### TASK
Beneath this line are the data; copy exactly the part of them that opens with the line containing "α-Al2S3, -, -, GGA-PBE, -, E_form" and closes with the line containing "PtNiSi2(010) surface, No.", and only that part.

### SOURCE DATA
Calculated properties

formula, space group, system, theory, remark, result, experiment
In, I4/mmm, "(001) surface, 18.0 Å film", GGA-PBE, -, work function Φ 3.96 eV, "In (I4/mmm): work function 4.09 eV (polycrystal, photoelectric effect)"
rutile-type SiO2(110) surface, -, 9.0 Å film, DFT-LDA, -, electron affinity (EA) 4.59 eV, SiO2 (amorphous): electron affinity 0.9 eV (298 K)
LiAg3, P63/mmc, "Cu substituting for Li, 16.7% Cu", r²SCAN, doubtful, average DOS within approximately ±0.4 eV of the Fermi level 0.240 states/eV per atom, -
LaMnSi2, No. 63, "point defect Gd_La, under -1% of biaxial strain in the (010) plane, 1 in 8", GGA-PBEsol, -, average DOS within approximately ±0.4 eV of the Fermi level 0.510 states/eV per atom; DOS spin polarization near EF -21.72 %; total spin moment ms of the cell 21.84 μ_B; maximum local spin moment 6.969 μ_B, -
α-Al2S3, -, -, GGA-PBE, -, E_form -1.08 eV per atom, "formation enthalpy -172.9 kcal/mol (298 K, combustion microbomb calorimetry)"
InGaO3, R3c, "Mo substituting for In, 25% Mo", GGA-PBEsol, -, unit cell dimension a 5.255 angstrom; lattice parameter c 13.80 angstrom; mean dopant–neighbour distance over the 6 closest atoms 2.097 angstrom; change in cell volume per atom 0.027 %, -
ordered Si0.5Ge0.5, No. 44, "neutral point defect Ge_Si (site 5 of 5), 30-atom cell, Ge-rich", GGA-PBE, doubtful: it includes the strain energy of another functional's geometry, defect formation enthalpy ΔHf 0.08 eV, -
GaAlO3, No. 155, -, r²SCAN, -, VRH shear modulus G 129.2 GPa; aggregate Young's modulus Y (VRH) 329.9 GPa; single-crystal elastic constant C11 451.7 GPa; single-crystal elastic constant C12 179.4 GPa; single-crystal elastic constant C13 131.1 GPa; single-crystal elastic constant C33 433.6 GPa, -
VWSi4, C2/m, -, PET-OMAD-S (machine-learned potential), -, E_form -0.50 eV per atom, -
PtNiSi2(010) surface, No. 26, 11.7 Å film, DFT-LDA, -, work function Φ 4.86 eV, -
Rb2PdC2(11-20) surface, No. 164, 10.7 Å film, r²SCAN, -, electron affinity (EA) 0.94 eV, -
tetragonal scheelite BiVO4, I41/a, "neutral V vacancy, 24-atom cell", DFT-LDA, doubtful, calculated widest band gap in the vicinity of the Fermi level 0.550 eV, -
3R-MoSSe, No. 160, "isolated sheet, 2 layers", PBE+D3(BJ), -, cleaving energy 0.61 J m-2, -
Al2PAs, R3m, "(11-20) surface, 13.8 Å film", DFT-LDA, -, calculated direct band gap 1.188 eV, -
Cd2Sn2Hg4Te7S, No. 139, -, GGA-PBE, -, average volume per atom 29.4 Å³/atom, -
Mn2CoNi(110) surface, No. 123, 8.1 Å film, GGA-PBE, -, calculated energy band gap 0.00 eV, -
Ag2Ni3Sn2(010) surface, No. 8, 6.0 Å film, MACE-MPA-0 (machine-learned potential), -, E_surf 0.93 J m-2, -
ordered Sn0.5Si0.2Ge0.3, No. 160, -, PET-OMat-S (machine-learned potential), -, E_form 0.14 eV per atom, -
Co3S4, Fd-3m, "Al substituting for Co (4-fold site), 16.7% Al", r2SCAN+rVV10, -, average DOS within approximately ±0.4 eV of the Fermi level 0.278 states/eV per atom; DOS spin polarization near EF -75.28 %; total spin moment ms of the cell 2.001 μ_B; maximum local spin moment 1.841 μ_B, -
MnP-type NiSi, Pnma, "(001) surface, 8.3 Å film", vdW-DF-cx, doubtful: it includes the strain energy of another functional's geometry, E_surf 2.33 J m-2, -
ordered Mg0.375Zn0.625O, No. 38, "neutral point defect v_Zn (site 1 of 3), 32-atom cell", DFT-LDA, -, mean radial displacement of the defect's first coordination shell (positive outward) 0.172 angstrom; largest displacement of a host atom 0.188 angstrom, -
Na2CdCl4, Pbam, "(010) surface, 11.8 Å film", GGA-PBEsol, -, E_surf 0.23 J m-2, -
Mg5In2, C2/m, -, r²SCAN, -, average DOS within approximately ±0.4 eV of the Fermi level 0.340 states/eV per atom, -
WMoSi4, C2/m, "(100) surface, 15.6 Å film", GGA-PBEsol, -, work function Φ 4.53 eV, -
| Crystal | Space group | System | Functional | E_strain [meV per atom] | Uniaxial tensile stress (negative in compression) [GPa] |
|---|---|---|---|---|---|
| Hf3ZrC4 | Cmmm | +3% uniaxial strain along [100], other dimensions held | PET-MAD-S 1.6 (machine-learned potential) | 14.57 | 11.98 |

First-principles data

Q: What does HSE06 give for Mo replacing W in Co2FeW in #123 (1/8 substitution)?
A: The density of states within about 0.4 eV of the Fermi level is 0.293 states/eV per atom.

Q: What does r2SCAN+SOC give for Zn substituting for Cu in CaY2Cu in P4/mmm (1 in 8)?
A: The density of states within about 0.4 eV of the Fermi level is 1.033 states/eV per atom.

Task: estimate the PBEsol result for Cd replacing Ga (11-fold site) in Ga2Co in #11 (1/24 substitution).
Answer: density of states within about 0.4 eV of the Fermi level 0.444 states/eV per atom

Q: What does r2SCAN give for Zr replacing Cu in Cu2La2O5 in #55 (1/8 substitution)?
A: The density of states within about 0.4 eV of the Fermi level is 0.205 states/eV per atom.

### RESULT OF THIS EXERCISE
α-Al2S3, -, -, GGA-PBE, -, E_form -1.08 eV per atom, "formation enthalpy -172.9 kcal/mol (298 K, combustion microbomb calorimetry)"
InGaO3, R3c, "Mo substituting for In, 25% Mo", GGA-PBEsol, -, unit cell dimension a 5.255 angstrom; lattice parameter c 13.80 angstrom; mean dopant–neighbour distance over the 6 closest atoms 2.097 angstrom; change in cell volume per atom 0.027 %, -
ordered Si0.5Ge0.5, No. 44, "neutral point defect Ge_Si (site 5 of 5), 30-atom cell, Ge-rich", GGA-PBE, doubtful: it includes the strain energy of another functional's geometry, defect formation enthalpy ΔHf 0.08 eV, -
GaAlO3, No. 155, -, r²SCAN, -, VRH shear modulus G 129.2 GPa; aggregate Young's modulus Y (VRH) 329.9 GPa; single-crystal elastic constant C11 451.7 GPa; single-crystal elastic constant C12 179.4 GPa; single-crystal elastic constant C13 131.1 GPa; single-crystal elastic constant C33 433.6 GPa, -
VWSi4, C2/m, -, PET-OMAD-S (machine-learned potential), -, E_form -0.50 eV per atom, -
PtNiSi2(010) surface, No. 26, 11.7 Å film, DFT-LDA, -, work function Φ 4.86 eV, -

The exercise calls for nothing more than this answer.